_YOUR OBJECTIVE:_
All records must be restated word for word.

+ + + + + + +

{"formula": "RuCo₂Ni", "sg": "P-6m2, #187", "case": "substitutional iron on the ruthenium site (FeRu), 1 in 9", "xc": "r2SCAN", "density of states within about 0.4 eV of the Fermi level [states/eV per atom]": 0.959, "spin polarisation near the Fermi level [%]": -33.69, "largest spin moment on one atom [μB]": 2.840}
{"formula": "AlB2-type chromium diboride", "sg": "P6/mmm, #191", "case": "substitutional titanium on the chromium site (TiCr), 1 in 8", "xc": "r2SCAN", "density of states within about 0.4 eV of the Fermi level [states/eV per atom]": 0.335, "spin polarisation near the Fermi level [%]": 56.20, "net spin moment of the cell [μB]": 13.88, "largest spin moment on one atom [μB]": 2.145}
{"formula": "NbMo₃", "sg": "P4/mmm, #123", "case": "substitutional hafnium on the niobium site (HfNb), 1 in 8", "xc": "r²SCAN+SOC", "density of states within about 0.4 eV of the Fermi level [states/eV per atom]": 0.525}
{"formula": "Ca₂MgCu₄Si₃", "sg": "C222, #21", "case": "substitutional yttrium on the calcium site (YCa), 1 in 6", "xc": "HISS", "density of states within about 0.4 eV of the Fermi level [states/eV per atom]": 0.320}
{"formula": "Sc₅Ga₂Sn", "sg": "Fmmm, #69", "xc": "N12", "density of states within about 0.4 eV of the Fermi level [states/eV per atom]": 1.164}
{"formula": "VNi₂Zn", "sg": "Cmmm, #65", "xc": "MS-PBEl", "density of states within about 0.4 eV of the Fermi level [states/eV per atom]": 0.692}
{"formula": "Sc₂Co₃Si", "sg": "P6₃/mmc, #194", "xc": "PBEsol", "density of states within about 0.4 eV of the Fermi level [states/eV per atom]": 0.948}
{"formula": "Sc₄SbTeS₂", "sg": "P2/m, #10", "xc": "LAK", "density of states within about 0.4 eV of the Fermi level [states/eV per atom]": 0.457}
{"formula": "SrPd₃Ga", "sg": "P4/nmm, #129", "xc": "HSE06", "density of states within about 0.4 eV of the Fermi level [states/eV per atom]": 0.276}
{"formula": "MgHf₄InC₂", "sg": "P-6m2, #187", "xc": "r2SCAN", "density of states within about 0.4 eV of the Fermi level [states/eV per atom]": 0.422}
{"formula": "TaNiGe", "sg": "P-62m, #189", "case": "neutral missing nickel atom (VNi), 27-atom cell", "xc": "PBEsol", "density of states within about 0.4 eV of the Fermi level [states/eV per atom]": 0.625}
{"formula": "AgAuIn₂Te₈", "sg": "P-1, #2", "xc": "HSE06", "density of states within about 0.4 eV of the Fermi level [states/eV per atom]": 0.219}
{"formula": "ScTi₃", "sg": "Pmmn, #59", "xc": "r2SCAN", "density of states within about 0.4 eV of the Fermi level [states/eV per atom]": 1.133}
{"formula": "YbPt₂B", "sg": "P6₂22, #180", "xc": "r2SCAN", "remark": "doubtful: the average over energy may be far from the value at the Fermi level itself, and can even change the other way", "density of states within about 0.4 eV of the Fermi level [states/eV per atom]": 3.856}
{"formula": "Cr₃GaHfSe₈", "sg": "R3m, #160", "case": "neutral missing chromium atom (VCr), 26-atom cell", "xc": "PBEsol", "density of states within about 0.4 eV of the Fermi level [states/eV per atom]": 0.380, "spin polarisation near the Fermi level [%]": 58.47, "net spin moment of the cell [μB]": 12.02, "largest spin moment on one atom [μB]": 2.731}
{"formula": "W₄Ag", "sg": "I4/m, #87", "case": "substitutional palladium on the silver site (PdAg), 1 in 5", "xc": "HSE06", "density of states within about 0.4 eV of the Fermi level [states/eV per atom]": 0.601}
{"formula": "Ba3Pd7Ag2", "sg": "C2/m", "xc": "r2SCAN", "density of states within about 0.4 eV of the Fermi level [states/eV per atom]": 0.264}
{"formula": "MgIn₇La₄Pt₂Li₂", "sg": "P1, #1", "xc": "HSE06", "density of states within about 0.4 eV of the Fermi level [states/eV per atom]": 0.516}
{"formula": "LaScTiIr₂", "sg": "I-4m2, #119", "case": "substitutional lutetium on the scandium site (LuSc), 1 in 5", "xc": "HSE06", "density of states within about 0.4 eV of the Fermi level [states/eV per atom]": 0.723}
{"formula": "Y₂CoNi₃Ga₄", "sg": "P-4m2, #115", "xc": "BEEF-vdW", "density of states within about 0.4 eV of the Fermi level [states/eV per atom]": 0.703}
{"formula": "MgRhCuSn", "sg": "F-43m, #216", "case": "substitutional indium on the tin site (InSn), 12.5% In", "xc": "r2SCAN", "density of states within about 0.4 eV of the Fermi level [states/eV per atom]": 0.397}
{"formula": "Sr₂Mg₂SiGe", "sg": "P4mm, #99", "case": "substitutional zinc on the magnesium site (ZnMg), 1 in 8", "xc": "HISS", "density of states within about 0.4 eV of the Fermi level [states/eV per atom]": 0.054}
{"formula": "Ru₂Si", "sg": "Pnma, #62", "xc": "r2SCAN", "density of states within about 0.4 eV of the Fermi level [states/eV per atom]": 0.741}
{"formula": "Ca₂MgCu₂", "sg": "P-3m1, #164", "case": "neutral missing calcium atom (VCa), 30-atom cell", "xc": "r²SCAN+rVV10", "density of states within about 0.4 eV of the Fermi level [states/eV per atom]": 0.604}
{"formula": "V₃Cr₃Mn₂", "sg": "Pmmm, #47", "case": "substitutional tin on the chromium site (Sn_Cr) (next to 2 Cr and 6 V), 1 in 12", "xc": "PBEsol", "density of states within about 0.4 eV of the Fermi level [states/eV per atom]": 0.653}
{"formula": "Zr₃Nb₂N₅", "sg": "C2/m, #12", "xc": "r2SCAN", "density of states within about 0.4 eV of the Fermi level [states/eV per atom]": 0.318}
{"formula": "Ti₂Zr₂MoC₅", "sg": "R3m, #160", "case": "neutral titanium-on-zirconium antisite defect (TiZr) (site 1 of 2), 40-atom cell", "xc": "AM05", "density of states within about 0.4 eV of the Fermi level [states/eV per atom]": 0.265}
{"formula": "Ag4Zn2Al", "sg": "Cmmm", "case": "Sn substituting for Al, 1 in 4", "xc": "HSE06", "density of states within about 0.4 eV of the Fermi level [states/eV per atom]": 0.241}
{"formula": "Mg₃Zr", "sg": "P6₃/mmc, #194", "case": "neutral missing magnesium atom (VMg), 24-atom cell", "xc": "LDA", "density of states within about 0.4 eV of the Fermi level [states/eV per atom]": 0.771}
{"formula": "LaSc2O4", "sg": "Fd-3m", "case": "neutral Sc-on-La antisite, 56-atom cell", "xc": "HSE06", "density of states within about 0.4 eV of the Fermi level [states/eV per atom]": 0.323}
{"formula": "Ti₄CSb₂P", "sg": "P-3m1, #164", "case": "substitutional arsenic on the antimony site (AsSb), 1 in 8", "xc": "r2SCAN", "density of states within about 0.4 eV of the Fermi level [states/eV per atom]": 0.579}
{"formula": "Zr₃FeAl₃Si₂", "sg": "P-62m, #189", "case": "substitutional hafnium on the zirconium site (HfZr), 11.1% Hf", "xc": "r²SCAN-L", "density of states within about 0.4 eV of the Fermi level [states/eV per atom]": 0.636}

+ + + + + + +

_SOLUTION FOR THIS EXERCISE:_
{"formula": "RuCo₂Ni", "sg": "P-6m2, #187", "case": "substitutional iron on the ruthenium site (FeRu), 1 in 9", "xc": "r2SCAN", "density of states within about 0.4 eV of the Fermi level [states/eV per atom]": 0.959, "spin polarisation near the Fermi level [%]": -33.69, "largest spin moment on one atom [μB]": 2.840}
{"formula": "AlB2-type chromium diboride", "sg": "P6/mmm, #191", "case": "substitutional titanium on the chromium site (TiCr), 1 in 8", "xc": "r2SCAN", "density of states within about 0.4 eV of the Fermi level [states/eV per atom]": 0.335, "spin polarisation near the Fermi level [%]": 56.20, "net spin moment of the cell [μB]": 13.88, "largest spin moment on one atom [μB]": 2.145}
{"formula": "NbMo₃", "sg": "P4/mmm, #123", "case": "substitutional hafnium on the niobium site (HfNb), 1 in 8", "xc": "r²SCAN+SOC", "density of states within about 0.4 eV of the Fermi level [states/eV per atom]": 0.525}
{"formula": "Ca₂MgCu₄Si₃", "sg": "C222, #21", "case": "substitutional yttrium on the calcium site (YCa), 1 in 6", "xc": "HISS", "density of states within about 0.4 eV of the Fermi level [states/eV per atom]": 0.320}
{"formula": "Sc₅Ga₂Sn", "sg": "Fmmm, #69", "xc": "N12", "density of states within about 0.4 eV of the Fermi level [states/eV per atom]": 1.164}
{"formula": "VNi₂Zn", "sg": "Cmmm, #65", "xc": "MS-PBEl", "density of states within about 0.4 eV of the Fermi level [states/eV per atom]": 0.692}
{"formula": "Sc₂Co₃Si", "sg": "P6₃/mmc, #194", "xc": "PBEsol", "density of states within about 0.4 eV of the Fermi level [states/eV per atom]": 0.948}
{"formula": "Sc₄SbTeS₂", "sg": "P2/m, #10", "xc": "LAK", "density of states within about 0.4 eV of the Fermi level [states/eV per atom]": 0.457}
{"formula": "SrPd₃Ga", "sg": "P4/nmm, #129", "xc": "HSE06", "density of states within about 0.4 eV of the Fermi level [states/eV per atom]": 0.276}
{"formula": "MgHf₄InC₂", "sg": "P-6m2, #187", "xc": "r2SCAN", "density of states within about 0.4 eV of the Fermi level [states/eV per atom]": 0.422}
{"formula": "TaNiGe", "sg": "P-62m, #189", "case": "neutral missing nickel atom (VNi), 27-atom cell", "xc": "PBEsol", "density of states within about 0.4 eV of the Fermi level [states/eV per atom]": 0.625}
{"formula": "AgAuIn₂Te₈", "sg": "P-1, #2", "xc": "HSE06", "density of states within about 0.4 eV of the Fermi level [states/eV per atom]": 0.219}
{"formula": "ScTi₃", "sg": "Pmmn, #59", "xc": "r2SCAN", "density of states within about 0.4 eV of the Fermi level [states/eV per atom]": 1.133}
{"formula": "YbPt₂B", "sg": "P6₂22, #180", "xc": "r2SCAN", "remark": "doubtful: the average over energy may be far from the value at the Fermi level itself, and can even change the other way", "density of states within about 0.4 eV of the Fermi level [states/eV per atom]": 3.856}
{"formula": "Cr₃GaHfSe₈", "sg": "R3m, #160", "case": "neutral missing chromium atom (VCr), 26-atom cell", "xc": "PBEsol", "density of states within about 0.4 eV of the Fermi level [states/eV per atom]": 0.380, "spin polarisation near the Fermi level [%]": 58.47, "net spin moment of the cell [μB]": 12.02, "largest spin moment on one atom [μB]": 2.731}
{"formula": "W₄Ag", "sg": "I4/m, #87", "case": "substitutional palladium on the silver site (PdAg), 1 in 5", "xc": "HSE06", "density of states within about 0.4 eV of the Fermi level [states/eV per atom]": 0.601}
{"formula": "Ba3Pd7Ag2", "sg": "C2/m", "xc": "r2SCAN", "density of states within about 0.4 eV of the Fermi level [states/eV per atom]": 0.264}
{"formula": "MgIn₇La₄Pt₂Li₂", "sg": "P1, #1", "xc": "HSE06", "density of states within about 0.4 eV of the Fermi level [states/eV per atom]": 0.516}
{"formula": "LaScTiIr₂", "sg": "I-4m2, #119", "case": "substitutional lutetium on the scandium site (LuSc), 1 in 5", "xc": "HSE06", "density of states within about 0.4 eV of the Fermi level [states/eV per atom]": 0.723}
{"formula": "Y₂CoNi₃Ga₄", "sg": "P-4m2, #115", "xc": "BEEF-vdW", "density of states within about 0.4 eV of the Fermi level [states/eV per atom]": 0.703}
{"formula": "MgRhCuSn", "sg": "F-43m, #216", "case": "substitutional indium on the tin site (InSn), 12.5% In", "xc": "r2SCAN", "density of states within about 0.4 eV of the Fermi level [states/eV per atom]": 0.397}
{"formula": "Sr₂Mg₂SiGe", "sg": "P4mm, #99", "case": "substitutional zinc on the magnesium site (ZnMg), 1 in 8", "xc": "HISS", "density of states within about 0.4 eV of the Fermi level [states/eV per atom]": 0.054}
{"formula": "Ru₂Si", "sg": "Pnma, #62", "xc": "r2SCAN", "density of states within about 0.4 eV of the Fermi level [states/eV per atom]": 0.741}
{"formula": "Ca₂MgCu₂", "sg": "P-3m1, #164", "case": "neutral missing calcium atom (VCa), 30-atom cell", "xc": "r²SCAN+rVV10", "density of states within about 0.4 eV of the Fermi level [states/eV per atom]": 0.604}
{"formula": "V₃Cr₃Mn₂", "sg": "Pmmm, #47", "case": "substitutional tin on the chromium site (Sn_Cr) (next to 2 Cr and 6 V), 1 in 12", "xc": "PBEsol", "density of states within about 0.4 eV of the Fermi level [states/eV per atom]": 0.653}
{"formula": "Zr₃Nb₂N₅", "sg": "C2/m, #12", "xc": "r2SCAN", "density of states within about 0.4 eV of the Fermi level [states/eV per atom]": 0.318}
{"formula": "Ti₂Zr₂MoC₅", "sg": "R3m, #160", "case": "neutral titanium-on-zirconium antisite defect (TiZr) (site 1 of 2), 40-atom cell", "xc": "AM05", "density of states within about 0.4 eV of the Fermi level [states/eV per atom]": 0.265}
{"formula": "Ag4Zn2Al", "sg": "Cmmm", "case": "Sn substituting for Al, 1 in 4", "xc": "HSE06", "density of states within about 0.4 eV of the Fermi level [states/eV per atom]": 0.241}
{"formula": "Mg₃Zr", "sg": "P6₃/mmc, #194", "case": "neutral missing magnesium atom (VMg), 24-atom cell", "xc": "LDA", "density of states within about 0.4 eV of the Fermi level [states/eV per atom]": 0.771}
{"formula": "LaSc2O4", "sg": "Fd-3m", "case": "neutral Sc-on-La antisite, 56-atom cell", "xc": "HSE06", "density of states within about 0.4 eV of the Fermi level [states/eV per atom]": 0.323}
{"formula": "Ti₄CSb₂P", "sg": "P-3m1, #164", "case": "substitutional arsenic on the antimony site (AsSb), 1 in 8", "xc": "r2SCAN", "density of states within about 0.4 eV of the Fermi level [states/eV per atom]": 0.579}
{"formula": "Zr₃FeAl₃Si₂", "sg": "P-62m, #189", "case": "substitutional hafnium on the zirconium site (HfZr), 11.1% Hf", "xc": "r²SCAN-L", "density of states within about 0.4 eV of the Fermi level [states/eV per atom]": 0.636}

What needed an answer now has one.